■ EXERCISE AIM
Would you return the lines between the one holding "gap 0.55 eV |" and the one holding "gap 0.00 eV |", inclusive, and only those, exactly as they stand in the listing below?

■ DATA LISTING
====================

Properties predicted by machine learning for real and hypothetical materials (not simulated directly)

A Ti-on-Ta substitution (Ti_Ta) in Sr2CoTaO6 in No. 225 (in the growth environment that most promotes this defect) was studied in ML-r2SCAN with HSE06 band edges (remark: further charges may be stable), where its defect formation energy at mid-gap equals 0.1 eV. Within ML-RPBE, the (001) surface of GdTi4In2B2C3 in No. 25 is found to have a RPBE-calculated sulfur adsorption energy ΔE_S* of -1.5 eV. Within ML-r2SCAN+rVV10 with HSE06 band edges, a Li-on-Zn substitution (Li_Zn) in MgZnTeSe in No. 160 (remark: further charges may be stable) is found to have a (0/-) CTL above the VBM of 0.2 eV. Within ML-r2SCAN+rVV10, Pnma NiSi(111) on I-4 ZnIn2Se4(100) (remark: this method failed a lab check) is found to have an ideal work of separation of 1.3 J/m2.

====================

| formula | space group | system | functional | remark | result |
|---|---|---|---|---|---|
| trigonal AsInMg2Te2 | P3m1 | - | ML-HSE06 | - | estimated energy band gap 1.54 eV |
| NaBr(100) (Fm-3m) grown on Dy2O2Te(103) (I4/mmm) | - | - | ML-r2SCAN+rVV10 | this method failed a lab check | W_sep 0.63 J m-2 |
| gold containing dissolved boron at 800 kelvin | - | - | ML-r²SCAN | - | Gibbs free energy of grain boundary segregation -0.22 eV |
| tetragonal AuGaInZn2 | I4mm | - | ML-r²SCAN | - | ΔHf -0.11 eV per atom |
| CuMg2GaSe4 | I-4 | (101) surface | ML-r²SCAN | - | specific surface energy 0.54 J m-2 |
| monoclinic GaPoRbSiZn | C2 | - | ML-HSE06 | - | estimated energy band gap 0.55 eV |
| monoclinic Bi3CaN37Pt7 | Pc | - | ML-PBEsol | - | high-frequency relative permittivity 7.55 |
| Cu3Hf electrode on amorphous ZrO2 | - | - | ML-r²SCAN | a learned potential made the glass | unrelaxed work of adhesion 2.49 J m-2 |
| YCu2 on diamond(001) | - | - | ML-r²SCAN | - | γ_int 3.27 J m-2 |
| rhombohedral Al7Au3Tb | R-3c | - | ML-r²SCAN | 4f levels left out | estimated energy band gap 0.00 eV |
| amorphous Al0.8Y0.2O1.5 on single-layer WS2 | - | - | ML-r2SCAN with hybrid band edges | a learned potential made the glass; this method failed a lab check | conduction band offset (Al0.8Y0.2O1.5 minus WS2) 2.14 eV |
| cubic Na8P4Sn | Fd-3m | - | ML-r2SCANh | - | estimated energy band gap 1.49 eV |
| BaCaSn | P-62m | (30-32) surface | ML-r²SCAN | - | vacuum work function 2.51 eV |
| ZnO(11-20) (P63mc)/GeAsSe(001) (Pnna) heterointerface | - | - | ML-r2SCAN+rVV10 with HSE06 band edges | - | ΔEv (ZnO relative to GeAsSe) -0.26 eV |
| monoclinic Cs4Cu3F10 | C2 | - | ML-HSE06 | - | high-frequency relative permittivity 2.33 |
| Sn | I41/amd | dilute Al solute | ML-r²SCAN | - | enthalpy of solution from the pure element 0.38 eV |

====================

■ EXERCISE SOLUTION
| monoclinic GaPoRbSiZn | C2 | - | ML-HSE06 | - | estimated energy band gap 0.55 eV |
| monoclinic Bi3CaN37Pt7 | Pc | - | ML-PBEsol | - | high-frequency relative permittivity 7.55 |
| Cu3Hf electrode on amorphous ZrO2 | - | - | ML-r²SCAN | a learned potential made the glass | unrelaxed work of adhesion 2.49 J m-2 |
| YCu2 on diamond(001) | - | - | ML-r²SCAN | - | γ_int 3.27 J m-2 |
| rhombohedral Al7Au3Tb | R-3c | - | ML-r²SCAN | 4f levels left out | estimated energy band gap 0.00 eV |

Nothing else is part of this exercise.